» **Problem to solve**
Please repeat, from the entries that follow, the lines from the one containing "niobium molybdenum carbide" through the one containing "KCaAsO₄·8H₂O (Amm2, orthorhombic);" exactly, adding nothing.

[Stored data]
....
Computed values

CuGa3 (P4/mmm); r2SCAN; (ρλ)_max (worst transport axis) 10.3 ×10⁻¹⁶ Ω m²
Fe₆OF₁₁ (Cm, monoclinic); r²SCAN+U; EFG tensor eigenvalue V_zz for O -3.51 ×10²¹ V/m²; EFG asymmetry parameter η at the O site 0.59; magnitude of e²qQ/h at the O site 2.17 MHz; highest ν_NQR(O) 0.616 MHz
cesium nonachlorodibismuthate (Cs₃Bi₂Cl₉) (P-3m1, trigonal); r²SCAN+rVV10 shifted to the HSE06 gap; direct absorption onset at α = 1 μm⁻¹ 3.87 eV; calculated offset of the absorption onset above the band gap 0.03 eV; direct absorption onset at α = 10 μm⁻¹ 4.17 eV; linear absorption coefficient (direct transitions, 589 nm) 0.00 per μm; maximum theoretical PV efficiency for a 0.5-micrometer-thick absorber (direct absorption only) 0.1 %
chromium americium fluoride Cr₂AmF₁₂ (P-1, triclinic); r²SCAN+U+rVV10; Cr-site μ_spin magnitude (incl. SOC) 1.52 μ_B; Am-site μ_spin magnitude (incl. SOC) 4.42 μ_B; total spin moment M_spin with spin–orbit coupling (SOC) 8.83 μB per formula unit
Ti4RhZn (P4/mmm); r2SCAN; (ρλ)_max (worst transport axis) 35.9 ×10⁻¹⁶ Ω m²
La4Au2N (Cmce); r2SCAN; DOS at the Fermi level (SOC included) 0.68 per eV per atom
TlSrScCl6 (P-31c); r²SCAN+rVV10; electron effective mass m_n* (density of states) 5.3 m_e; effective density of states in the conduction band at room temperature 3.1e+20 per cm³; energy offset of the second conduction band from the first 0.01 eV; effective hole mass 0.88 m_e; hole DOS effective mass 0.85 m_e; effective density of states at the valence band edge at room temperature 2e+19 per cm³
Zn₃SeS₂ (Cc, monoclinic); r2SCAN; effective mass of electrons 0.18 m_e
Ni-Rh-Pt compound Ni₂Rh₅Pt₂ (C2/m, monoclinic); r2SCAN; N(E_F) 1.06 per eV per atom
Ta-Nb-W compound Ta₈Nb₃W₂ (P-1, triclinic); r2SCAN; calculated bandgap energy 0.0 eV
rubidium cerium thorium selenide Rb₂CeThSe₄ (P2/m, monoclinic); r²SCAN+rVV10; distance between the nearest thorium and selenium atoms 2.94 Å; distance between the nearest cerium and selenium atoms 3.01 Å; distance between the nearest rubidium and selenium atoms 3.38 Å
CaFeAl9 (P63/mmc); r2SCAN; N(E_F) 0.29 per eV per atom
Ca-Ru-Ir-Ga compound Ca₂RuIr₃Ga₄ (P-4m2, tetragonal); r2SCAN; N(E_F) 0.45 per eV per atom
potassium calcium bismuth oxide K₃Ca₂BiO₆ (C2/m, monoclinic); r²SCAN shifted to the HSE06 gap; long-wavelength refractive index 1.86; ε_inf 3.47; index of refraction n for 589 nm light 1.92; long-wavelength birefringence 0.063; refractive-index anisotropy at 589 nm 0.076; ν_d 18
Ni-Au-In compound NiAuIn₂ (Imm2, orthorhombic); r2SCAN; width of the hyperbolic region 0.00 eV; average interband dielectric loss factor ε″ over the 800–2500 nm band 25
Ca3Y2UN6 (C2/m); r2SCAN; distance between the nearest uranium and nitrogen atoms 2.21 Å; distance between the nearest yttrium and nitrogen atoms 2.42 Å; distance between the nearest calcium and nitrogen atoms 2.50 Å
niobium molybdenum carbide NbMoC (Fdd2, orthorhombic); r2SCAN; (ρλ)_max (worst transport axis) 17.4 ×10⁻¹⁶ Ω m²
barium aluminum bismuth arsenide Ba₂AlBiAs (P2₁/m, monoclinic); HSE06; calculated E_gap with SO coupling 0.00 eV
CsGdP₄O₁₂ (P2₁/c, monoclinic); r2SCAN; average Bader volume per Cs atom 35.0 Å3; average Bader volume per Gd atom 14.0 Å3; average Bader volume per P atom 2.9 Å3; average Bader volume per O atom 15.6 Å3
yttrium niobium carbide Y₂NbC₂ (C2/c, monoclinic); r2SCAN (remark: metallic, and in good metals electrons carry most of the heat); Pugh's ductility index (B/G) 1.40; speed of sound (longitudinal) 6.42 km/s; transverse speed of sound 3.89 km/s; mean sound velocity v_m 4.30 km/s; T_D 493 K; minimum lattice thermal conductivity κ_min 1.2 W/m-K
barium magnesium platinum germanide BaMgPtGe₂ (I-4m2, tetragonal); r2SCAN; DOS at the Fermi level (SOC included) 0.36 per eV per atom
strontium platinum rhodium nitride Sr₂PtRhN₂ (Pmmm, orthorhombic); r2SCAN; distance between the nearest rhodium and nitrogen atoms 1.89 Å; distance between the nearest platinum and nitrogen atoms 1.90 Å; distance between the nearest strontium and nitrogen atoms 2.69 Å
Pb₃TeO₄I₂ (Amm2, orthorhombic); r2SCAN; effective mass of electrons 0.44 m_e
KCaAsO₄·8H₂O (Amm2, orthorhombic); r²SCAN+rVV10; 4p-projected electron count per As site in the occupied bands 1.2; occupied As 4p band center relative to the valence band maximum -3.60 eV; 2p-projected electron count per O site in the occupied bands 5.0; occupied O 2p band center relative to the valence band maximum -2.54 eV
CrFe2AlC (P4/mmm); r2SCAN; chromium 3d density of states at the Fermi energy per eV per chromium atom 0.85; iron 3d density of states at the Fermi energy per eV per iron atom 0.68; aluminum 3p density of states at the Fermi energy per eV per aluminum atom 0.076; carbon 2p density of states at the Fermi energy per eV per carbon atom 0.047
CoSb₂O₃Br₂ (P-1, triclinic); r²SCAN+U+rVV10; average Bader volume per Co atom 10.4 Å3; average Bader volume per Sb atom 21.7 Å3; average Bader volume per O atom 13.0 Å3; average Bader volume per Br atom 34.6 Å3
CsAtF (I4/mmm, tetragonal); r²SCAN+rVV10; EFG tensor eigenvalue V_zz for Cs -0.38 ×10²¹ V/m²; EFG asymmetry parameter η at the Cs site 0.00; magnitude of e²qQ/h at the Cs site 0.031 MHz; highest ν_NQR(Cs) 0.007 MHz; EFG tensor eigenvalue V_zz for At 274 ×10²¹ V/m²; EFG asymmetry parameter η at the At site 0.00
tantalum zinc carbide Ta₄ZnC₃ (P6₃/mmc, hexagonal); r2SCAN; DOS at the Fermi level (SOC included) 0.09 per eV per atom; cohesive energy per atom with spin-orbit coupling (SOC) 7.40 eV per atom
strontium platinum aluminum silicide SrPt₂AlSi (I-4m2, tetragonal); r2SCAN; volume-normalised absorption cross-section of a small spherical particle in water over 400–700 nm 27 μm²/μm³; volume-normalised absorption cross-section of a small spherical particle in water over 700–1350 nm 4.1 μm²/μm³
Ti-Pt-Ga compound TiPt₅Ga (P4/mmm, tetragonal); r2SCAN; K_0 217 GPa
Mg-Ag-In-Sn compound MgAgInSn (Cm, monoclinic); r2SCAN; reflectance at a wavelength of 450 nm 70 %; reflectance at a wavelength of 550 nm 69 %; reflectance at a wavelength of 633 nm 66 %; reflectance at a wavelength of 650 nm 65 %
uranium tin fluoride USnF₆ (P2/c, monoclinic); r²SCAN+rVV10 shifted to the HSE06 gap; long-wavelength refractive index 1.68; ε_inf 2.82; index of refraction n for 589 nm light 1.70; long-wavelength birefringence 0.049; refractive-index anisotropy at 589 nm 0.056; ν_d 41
....
» **Output of the task**
niobium molybdenum carbide NbMoC (Fdd2, orthorhombic); r2SCAN; (ρλ)_max (worst transport axis) 17.4 ×10⁻¹⁶ Ω m²
barium aluminum bismuth arsenide Ba₂AlBiAs (P2₁/m, monoclinic); HSE06; calculated E_gap with SO coupling 0.00 eV
CsGdP₄O₁₂ (P2₁/c, monoclinic); r2SCAN; average Bader volume per Cs atom 35.0 Å3; average Bader volume per Gd atom 14.0 Å3; average Bader volume per P atom 2.9 Å3; average Bader volume per O atom 15.6 Å3
yttrium niobium carbide Y₂NbC₂ (C2/c, monoclinic); r2SCAN (remark: metallic, and in good metals electrons carry most of the heat); Pugh's ductility index (B/G) 1.40; speed of sound (longitudinal) 6.42 km/s; transverse speed of sound 3.89 km/s; mean sound velocity v_m 4.30 km/s; T_D 493 K; minimum lattice thermal conductivity κ_min 1.2 W/m-K
barium magnesium platinum germanide BaMgPtGe₂ (I-4m2, tetragonal); r2SCAN; DOS at the Fermi level (SOC included) 0.36 per eV per atom
strontium platinum rhodium nitride Sr₂PtRhN₂ (Pmmm, orthorhombic); r2SCAN; distance between the nearest rhodium and nitrogen atoms 1.89 Å; distance between the nearest platinum and nitrogen atoms 1.90 Å; distance between the nearest strontium and nitrogen atoms 2.69 Å
Pb₃TeO₄I₂ (Amm2, orthorhombic); r2SCAN; effective mass of electrons 0.44 m_e
KCaAsO₄·8H₂O (Amm2, orthorhombic); r²SCAN+rVV10; 4p-projected electron count per As site in the occupied bands 1.2; occupied As 4p band center relative to the valence band maximum -3.60 eV; 2p-projected electron count per O site in the occupied bands 5.0; occupied O 2p band center relative to the valence band maximum -2.54 eV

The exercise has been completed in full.